**Directions**
Since only the total matters, count the lines of these entries containing the word "calculated" and write that total alone.
· · · ·
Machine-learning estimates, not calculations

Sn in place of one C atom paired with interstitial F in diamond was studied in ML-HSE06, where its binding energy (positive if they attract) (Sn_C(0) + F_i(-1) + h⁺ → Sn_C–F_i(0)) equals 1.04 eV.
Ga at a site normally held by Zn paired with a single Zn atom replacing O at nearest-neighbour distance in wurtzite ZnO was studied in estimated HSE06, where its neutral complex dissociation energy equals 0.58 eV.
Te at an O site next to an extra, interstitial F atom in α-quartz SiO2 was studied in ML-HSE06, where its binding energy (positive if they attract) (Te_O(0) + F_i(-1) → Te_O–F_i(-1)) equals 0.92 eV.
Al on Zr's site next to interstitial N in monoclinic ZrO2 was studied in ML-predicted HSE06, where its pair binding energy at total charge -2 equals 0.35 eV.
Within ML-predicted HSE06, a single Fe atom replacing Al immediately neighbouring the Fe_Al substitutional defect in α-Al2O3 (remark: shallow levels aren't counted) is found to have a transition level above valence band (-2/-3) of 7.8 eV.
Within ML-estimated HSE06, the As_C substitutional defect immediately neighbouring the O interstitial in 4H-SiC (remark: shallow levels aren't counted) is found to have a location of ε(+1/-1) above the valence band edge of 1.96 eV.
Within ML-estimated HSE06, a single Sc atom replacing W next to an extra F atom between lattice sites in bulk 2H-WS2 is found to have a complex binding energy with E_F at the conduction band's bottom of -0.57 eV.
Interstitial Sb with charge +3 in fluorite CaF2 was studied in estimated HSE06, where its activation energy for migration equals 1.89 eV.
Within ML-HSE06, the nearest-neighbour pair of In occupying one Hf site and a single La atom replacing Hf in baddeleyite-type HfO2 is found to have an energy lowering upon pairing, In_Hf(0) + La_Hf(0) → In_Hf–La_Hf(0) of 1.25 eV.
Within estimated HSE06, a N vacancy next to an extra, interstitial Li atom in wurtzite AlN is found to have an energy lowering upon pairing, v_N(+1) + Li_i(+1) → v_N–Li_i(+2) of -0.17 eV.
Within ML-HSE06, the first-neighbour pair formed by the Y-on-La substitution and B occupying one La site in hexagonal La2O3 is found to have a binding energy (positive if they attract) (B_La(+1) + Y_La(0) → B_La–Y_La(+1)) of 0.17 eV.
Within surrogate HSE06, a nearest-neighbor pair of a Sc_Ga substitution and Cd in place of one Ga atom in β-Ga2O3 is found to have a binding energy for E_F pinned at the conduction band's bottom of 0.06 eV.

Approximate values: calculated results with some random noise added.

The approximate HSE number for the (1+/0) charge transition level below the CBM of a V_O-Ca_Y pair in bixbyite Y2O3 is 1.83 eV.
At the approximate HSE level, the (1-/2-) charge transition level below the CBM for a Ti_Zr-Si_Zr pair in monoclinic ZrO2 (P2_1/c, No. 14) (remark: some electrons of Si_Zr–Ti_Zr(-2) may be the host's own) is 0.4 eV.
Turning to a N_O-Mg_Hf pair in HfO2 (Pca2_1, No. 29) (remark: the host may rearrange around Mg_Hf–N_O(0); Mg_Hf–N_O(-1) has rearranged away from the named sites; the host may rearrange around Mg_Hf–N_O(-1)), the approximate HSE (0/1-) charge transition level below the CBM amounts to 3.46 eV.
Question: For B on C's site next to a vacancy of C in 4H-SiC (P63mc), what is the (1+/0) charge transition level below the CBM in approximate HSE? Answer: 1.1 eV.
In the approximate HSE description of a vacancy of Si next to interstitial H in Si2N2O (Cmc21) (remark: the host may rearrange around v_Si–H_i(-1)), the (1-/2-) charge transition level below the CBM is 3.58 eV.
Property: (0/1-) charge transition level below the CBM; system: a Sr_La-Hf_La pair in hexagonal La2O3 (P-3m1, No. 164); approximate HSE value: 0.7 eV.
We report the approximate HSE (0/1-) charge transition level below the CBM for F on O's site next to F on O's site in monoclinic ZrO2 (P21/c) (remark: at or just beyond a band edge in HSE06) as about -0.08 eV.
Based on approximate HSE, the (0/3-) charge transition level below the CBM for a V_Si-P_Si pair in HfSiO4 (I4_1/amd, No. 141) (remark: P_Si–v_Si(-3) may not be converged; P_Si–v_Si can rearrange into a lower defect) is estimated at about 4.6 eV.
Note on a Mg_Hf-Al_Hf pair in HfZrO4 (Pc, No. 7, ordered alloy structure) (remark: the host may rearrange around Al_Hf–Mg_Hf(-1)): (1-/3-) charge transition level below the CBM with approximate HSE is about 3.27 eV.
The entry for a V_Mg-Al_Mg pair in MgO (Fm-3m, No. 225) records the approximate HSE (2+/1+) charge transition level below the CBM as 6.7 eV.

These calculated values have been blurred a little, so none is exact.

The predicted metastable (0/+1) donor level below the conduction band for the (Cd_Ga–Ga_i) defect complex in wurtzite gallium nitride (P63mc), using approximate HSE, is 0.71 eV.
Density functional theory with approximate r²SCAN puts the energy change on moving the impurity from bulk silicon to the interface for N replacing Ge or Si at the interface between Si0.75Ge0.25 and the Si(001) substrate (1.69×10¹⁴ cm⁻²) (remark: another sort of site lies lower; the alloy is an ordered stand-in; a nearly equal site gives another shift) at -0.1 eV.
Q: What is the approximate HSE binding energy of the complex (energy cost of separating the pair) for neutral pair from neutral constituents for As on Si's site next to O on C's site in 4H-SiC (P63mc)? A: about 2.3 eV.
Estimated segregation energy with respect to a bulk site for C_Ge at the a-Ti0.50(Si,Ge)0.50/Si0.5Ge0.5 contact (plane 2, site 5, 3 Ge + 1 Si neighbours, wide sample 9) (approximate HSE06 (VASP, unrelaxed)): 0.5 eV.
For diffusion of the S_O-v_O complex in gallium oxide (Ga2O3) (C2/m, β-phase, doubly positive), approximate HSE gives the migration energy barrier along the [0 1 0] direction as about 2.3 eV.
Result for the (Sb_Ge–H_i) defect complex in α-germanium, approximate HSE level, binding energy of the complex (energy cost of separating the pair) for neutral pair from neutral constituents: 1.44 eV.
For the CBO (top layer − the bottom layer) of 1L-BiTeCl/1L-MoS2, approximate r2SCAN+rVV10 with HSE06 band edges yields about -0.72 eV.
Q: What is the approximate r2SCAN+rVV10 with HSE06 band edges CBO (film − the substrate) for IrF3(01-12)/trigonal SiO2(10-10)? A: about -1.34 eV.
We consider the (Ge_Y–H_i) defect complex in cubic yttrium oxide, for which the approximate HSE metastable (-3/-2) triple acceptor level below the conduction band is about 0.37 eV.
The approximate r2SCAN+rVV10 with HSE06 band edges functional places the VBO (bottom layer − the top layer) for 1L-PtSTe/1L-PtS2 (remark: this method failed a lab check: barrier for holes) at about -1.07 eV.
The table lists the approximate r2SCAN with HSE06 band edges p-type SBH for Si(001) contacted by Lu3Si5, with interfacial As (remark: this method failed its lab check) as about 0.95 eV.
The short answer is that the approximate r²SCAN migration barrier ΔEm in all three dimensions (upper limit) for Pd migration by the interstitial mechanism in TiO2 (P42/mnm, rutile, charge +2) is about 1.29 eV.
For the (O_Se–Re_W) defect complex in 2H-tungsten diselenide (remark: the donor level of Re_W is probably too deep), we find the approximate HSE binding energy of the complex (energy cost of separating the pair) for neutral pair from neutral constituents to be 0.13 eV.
· · · ·
**Task response**
2